● WHAT YOU NEED TO DO
Set out exactly, line by line, the stretch of data below that begins at the line containing "bound): -0.17 eV" and ends at the line containing "structure may exist", with both ends kept.

━━━ DATA SHOWN ━━━

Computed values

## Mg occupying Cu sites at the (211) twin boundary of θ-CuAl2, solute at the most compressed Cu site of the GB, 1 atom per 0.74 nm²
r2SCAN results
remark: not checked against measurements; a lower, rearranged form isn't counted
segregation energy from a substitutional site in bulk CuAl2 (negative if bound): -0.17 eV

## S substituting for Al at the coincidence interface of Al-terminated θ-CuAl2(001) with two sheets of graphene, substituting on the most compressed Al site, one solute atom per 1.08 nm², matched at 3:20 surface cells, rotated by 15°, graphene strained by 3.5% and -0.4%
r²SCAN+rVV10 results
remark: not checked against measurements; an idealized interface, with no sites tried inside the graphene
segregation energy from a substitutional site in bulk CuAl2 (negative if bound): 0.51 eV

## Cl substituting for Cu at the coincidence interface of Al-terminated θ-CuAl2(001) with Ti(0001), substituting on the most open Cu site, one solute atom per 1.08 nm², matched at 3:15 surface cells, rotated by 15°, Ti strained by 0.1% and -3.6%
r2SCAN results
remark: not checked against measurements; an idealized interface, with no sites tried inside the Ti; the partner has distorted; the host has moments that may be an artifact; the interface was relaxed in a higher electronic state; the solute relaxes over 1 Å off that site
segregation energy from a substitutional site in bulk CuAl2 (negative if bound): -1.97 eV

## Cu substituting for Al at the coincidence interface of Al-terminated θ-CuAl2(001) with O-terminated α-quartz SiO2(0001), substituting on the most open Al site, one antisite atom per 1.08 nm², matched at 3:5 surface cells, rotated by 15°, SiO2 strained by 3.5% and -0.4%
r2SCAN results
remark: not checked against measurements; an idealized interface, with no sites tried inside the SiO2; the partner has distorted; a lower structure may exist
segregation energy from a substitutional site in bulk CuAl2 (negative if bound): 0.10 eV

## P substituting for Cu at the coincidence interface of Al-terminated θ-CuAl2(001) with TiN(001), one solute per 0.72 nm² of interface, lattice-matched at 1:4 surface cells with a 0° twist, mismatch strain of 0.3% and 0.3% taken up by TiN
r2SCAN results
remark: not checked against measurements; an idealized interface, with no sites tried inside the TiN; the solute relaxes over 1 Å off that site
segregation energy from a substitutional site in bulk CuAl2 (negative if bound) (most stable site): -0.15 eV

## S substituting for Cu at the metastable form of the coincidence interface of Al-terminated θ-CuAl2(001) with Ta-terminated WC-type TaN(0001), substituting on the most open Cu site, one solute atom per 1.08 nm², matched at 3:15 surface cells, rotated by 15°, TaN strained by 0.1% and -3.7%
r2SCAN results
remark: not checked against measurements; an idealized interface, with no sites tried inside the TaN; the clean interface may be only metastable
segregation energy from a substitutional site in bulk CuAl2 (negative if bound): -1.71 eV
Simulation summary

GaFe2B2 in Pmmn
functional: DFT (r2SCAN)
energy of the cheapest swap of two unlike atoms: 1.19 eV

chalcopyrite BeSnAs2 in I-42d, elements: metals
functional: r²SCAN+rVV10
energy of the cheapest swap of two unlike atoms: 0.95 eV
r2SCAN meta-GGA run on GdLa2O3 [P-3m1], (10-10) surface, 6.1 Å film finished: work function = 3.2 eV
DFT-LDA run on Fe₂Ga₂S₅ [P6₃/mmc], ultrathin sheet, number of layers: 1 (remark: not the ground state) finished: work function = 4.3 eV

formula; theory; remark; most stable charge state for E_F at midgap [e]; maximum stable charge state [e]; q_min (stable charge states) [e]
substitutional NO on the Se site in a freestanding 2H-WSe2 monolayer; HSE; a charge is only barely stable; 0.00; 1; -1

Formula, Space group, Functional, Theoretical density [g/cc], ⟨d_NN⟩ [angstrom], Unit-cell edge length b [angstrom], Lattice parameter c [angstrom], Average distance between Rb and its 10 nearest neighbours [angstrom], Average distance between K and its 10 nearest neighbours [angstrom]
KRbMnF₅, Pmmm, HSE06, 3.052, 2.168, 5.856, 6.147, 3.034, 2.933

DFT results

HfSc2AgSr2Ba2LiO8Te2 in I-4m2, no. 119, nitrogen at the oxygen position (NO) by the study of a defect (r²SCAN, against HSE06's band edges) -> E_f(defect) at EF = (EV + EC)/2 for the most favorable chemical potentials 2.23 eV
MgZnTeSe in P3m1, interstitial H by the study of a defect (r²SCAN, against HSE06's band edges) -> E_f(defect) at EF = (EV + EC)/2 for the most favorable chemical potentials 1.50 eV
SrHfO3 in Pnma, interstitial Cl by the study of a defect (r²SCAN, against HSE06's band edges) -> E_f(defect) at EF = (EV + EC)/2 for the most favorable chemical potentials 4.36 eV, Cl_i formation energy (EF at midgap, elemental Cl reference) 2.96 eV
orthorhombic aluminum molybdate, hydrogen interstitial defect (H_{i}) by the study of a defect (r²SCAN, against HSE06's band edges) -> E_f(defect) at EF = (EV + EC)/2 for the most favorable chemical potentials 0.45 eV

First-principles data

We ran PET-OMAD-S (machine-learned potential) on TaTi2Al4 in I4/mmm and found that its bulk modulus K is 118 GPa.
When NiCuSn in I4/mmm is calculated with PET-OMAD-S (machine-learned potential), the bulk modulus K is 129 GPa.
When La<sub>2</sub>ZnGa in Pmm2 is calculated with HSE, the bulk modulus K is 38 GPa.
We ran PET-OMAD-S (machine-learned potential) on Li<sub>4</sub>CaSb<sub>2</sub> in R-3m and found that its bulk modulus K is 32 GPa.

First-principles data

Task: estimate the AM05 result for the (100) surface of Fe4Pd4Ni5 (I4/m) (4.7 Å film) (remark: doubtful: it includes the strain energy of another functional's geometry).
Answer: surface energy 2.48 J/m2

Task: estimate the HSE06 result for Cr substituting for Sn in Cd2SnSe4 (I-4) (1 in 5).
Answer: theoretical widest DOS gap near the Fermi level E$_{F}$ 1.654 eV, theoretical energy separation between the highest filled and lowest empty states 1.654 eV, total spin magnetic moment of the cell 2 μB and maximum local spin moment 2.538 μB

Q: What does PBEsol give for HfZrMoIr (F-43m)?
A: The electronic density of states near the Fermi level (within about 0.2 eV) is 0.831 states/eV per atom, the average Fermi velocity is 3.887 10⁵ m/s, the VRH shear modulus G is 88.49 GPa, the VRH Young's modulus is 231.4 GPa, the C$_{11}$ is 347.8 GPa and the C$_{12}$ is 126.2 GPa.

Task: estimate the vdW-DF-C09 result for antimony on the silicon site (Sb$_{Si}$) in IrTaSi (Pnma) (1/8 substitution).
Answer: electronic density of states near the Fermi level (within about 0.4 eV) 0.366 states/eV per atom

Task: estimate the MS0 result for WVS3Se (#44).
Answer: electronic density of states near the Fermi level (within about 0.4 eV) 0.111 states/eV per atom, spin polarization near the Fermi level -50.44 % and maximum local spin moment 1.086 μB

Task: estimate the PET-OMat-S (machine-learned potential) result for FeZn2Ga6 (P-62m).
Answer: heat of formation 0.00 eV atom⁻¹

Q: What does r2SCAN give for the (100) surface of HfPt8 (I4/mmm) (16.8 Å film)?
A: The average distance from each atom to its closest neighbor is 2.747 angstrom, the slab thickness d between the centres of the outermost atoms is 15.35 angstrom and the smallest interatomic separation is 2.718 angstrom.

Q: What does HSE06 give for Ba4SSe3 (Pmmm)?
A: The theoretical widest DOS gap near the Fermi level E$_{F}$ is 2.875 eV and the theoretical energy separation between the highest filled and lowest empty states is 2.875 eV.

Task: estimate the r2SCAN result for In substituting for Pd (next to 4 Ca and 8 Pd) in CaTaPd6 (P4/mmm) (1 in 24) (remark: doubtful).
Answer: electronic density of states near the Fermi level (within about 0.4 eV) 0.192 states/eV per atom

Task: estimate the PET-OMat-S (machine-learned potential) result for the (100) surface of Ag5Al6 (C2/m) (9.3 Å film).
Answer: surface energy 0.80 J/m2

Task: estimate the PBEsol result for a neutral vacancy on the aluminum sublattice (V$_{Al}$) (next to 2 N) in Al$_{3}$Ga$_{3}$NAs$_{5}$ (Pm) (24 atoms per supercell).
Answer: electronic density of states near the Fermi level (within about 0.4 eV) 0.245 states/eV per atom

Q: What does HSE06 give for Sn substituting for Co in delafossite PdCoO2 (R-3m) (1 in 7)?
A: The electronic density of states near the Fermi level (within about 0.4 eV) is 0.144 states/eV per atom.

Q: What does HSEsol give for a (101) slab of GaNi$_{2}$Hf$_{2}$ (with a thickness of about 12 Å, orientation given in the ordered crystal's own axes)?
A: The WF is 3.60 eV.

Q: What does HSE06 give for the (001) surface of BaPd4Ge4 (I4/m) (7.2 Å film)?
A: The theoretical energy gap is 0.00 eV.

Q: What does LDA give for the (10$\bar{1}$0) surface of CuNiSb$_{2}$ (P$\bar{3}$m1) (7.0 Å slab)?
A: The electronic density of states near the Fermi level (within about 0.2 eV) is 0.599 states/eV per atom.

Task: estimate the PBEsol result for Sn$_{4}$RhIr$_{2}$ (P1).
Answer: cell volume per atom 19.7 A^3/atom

━━━

● OUTPUT FOR THIS EXERCISE
segregation energy from a substitutional site in bulk CuAl2 (negative if bound): -0.17 eV

## S substituting for Al at the coincidence interface of Al-terminated θ-CuAl2(001) with two sheets of graphene, substituting on the most compressed Al site, one solute atom per 1.08 nm², matched at 3:20 surface cells, rotated by 15°, graphene strained by 3.5% and -0.4%
r²SCAN+rVV10 results
remark: not checked against measurements; an idealized interface, with no sites tried inside the graphene
segregation energy from a substitutional site in bulk CuAl2 (negative if bound): 0.51 eV

## Cl substituting for Cu at the coincidence interface of Al-terminated θ-CuAl2(001) with Ti(0001), substituting on the most open Cu site, one solute atom per 1.08 nm², matched at 3:15 surface cells, rotated by 15°, Ti strained by 0.1% and -3.6%
r2SCAN results
remark: not checked against measurements; an idealized interface, with no sites tried inside the Ti; the partner has distorted; the host has moments that may be an artifact; the interface was relaxed in a higher electronic state; the solute relaxes over 1 Å off that site
segregation energy from a substitutional site in bulk CuAl2 (negative if bound): -1.97 eV

## Cu substituting for Al at the coincidence interface of Al-terminated θ-CuAl2(001) with O-terminated α-quartz SiO2(0001), substituting on the most open Al site, one antisite atom per 1.08 nm², matched at 3:5 surface cells, rotated by 15°, SiO2 strained by 3.5% and -0.4%
r2SCAN results
remark: not checked against measurements; an idealized interface, with no sites tried inside the SiO2; the partner has distorted; a lower structure may exist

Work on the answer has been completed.